> **What needs to be done**: Give back the whole listing exactly, line by line.

> **Material for this exercise**:
Estimates, from a fitted model

Columns: ML-estimated linear thermal expansion coefficient [10⁻⁶ K⁻¹]; ML-estimated atomic volume [Å^3]
Ge3Pd5: 15.4 14.98
Ta1.81Sn2.19: 8.7 21.0
BaBr3Rb: 35.8 39.1
Ca3Fe2Tc3O12: 9.4 11.79
Mg2O8SrV2: 10.9 12.19
Fe2WZn: 9.6 12.88
LiTiF6: 24.5 12.45
AlCo2P2: 10.9 12.43
H2Ni2TeO6 [P63/mcm]: 14.4 9.60
BaGeN2: 9.1 16.29
Al3VO7: 6.4 11.06
Cl3In2O9Rb3: 38.1 19.07
SiZn2: 13.6 17.36
ZrTi0.9Sn0.1O4: 7.2 11.19
CuGa6O10: 7.5 10.36
Cr2Se4Ti: 12.2 19.48
ZnCo2Te4: 13.2 22.3
LuS0.98Se0.02: 12.3 19.16
O6TeW [#14]: 8.2 12.22
EuKMo2O8: 12.2 15.12
Fe2Ni3O9W: 9.8 10.18
Ag4Se23Tb6Zr6: 10.1 25.1
Mn0.05Co0.95 [Fm-3m]: 12.0 11.34
LuSbTe3: 13.5 31.6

Estimates, from a fitted model

For each compound: ML-estimated band gap [eV]; ML-estimated average volume per atom [Å³]
Ca₂Ta₃AgO₁₀: 3.72 12.83
Lu₀.₄₂Tm₀.₅₈VO₄: 3.64 12.94
As₂S₂.₅Te₀.₅: 1.80 24.7
NaNbBi₂O₆: 2.90 14.05
trigonal NaCaInF₆ (No. 163): 8.24 14.34
ZnInAlS₄: 3.46 22.3
Nb₂SiTe₃.₆O₀.₄: 0.40 24.7
Cu₀.₁Sn₀.₉O₂: 3.48 11.72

Estimates, from a fitted model

Columns: ML-estimated elastic stiffness c_11 [GPa]; ML-estimated Young's modulus [GPa]; ML-estimated enthalpy of formation [eV/atom]; ML-estimated θ_D [kelvin]
cubic Ce$_{0.92}$Sm$_{0.08}$B$_{5.87}$ (Pm-3m, #221) | 461, 274, -0.55, 670
NiH$_2$ | 222, 158, 0.01, 590
RuNbTi | 313, 204, -0.43, 370
NdMn$_2$ | 92, 69, -0.04, 230
LiCe | 28.0, 25.5, 0.03, 180
Ne$_{0.4}$Tm$_{0.6}$ | 72, 53, -0.69, 170
Cs$_3$HfNi$_3$Cl$_{13}$ | 34.8, 25.0, -1.72, 180
Ta$_3$Ga$_2$ | 339, 264, -0.29, 330
FeAlO$_2$ | 282, 214, -2.45, 620
Fe$_{0.85}$Ni$_{0.15}$ | 200, 181, 0.00, 430
Ir$_{0.99}$Os$_{0.01}$ | 579, 523, 0.02, 410
Y0.8Ti0.2 | 80, 64, -0.05, 250
Mg$_2$Nb$_4$Hg$_6$Sb$_2$O$_{23}$ | 201, 126, -1.92, 320
NbP$_{12}$ | 121, 76, -0.21, 360
cubic Cu$_{0.71}$Au$_{0.29}$ (Fm-3m, #225) | 186, 125, -0.06, 270
Cs$_2$LiBiCl$_6$ | 33.6, 26.2, -1.77, 170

# Approximate values from a learned model for real and hypothetical materials (not simulated directly)

With ML-DFT-r2SCAN, we obtain for PrSmAl2O6 (space group R32) a G of 123 GPa.
With an ML model of the study of a defect (r²SCAN, against HSE06's band edges), we obtain for interstitial H in Ba3Y2O6 (space group I4/mmm) (remark: further charges may be stable) an energy of formation of the defect with the Fermi energy at the gap centre, in the growth limit that favours it of 0.40 eV.
With ML-DFT-r2SCAN, we obtain for melt-quenched amorphous Si₀.₈₆Sc₀.₁Y₀.₀₄O₁.₉₃ (remark: a learned potential made the glass) a predicted band gap including tail states of 4.75 eV.
With ML-r²SCAN and r²SCAN+rVV10, we obtain for monoclinic PtSiSeS₂ (space group C2/m, #12) a static dielectric constant κ of 7.6.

> **Your response**:
Estimates, from a fitted model

Columns: ML-estimated linear thermal expansion coefficient [10⁻⁶ K⁻¹]; ML-estimated atomic volume [Å^3]
Ge3Pd5: 15.4 14.98
Ta1.81Sn2.19: 8.7 21.0
BaBr3Rb: 35.8 39.1
Ca3Fe2Tc3O12: 9.4 11.79
Mg2O8SrV2: 10.9 12.19
Fe2WZn: 9.6 12.88
LiTiF6: 24.5 12.45
AlCo2P2: 10.9 12.43
H2Ni2TeO6 [P63/mcm]: 14.4 9.60
BaGeN2: 9.1 16.29
Al3VO7: 6.4 11.06
Cl3In2O9Rb3: 38.1 19.07
SiZn2: 13.6 17.36
ZrTi0.9Sn0.1O4: 7.2 11.19
CuGa6O10: 7.5 10.36
Cr2Se4Ti: 12.2 19.48
ZnCo2Te4: 13.2 22.3
LuS0.98Se0.02: 12.3 19.16
O6TeW [#14]: 8.2 12.22
EuKMo2O8: 12.2 15.12
Fe2Ni3O9W: 9.8 10.18
Ag4Se23Tb6Zr6: 10.1 25.1
Mn0.05Co0.95 [Fm-3m]: 12.0 11.34
LuSbTe3: 13.5 31.6

Estimates, from a fitted model

For each compound: ML-estimated band gap [eV]; ML-estimated average volume per atom [Å³]
Ca₂Ta₃AgO₁₀: 3.72 12.83
Lu₀.₄₂Tm₀.₅₈VO₄: 3.64 12.94
As₂S₂.₅Te₀.₅: 1.80 24.7
NaNbBi₂O₆: 2.90 14.05
trigonal NaCaInF₆ (No. 163): 8.24 14.34
ZnInAlS₄: 3.46 22.3
Nb₂SiTe₃.₆O₀.₄: 0.40 24.7
Cu₀.₁Sn₀.₉O₂: 3.48 11.72

Estimates, from a fitted model

Columns: ML-estimated elastic stiffness c_11 [GPa]; ML-estimated Young's modulus [GPa]; ML-estimated enthalpy of formation [eV/atom]; ML-estimated θ_D [kelvin]
cubic Ce$_{0.92}$Sm$_{0.08}$B$_{5.87}$ (Pm-3m, #221) | 461, 274, -0.55, 670
NiH$_2$ | 222, 158, 0.01, 590
RuNbTi | 313, 204, -0.43, 370
NdMn$_2$ | 92, 69, -0.04, 230
LiCe | 28.0, 25.5, 0.03, 180
Ne$_{0.4}$Tm$_{0.6}$ | 72, 53, -0.69, 170
Cs$_3$HfNi$_3$Cl$_{13}$ | 34.8, 25.0, -1.72, 180
Ta$_3$Ga$_2$ | 339, 264, -0.29, 330
FeAlO$_2$ | 282, 214, -2.45, 620
Fe$_{0.85}$Ni$_{0.15}$ | 200, 181, 0.00, 430
Ir$_{0.99}$Os$_{0.01}$ | 579, 523, 0.02, 410
Y0.8Ti0.2 | 80, 64, -0.05, 250
Mg$_2$Nb$_4$Hg$_6$Sb$_2$O$_{23}$ | 201, 126, -1.92, 320
NbP$_{12}$ | 121, 76, -0.21, 360
cubic Cu$_{0.71}$Au$_{0.29}$ (Fm-3m, #225) | 186, 125, -0.06, 270
Cs$_2$LiBiCl$_6$ | 33.6, 26.2, -1.77, 170

# Approximate values from a learned model for real and hypothetical materials (not simulated directly)

With ML-DFT-r2SCAN, we obtain for PrSmAl2O6 (space group R32) a G of 123 GPa.
With an ML model of the study of a defect (r²SCAN, against HSE06's band edges), we obtain for interstitial H in Ba3Y2O6 (space group I4/mmm) (remark: further charges may be stable) an energy of formation of the defect with the Fermi energy at the gap centre, in the growth limit that favours it of 0.40 eV.
With ML-DFT-r2SCAN, we obtain for melt-quenched amorphous Si₀.₈₆Sc₀.₁Y₀.₀₄O₁.₉₃ (remark: a learned potential made the glass) a predicted band gap including tail states of 4.75 eV.
With ML-r²SCAN and r²SCAN+rVV10, we obtain for monoclinic PtSiSeS₂ (space group C2/m, #12) a static dielectric constant κ of 7.6.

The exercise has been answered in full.